### YOUR OBJECTIVE
Within the data that follows, how many lines carry the string "What"? Give the number alone.

### DATA BELOW
::::::

Q: What unit cell has been measured for Ba(Yb0.5Ta0.5)O3 (perovskite, (NH4)3FeF6 structure)?
A: a = 8.39 Å.

Q: What unit cell has been measured for CsSnI3 (P4/mbm, β, tetragonal, phase stable between 351 and 426 K)?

::::::

### RESPONSE TO THIS TASK
2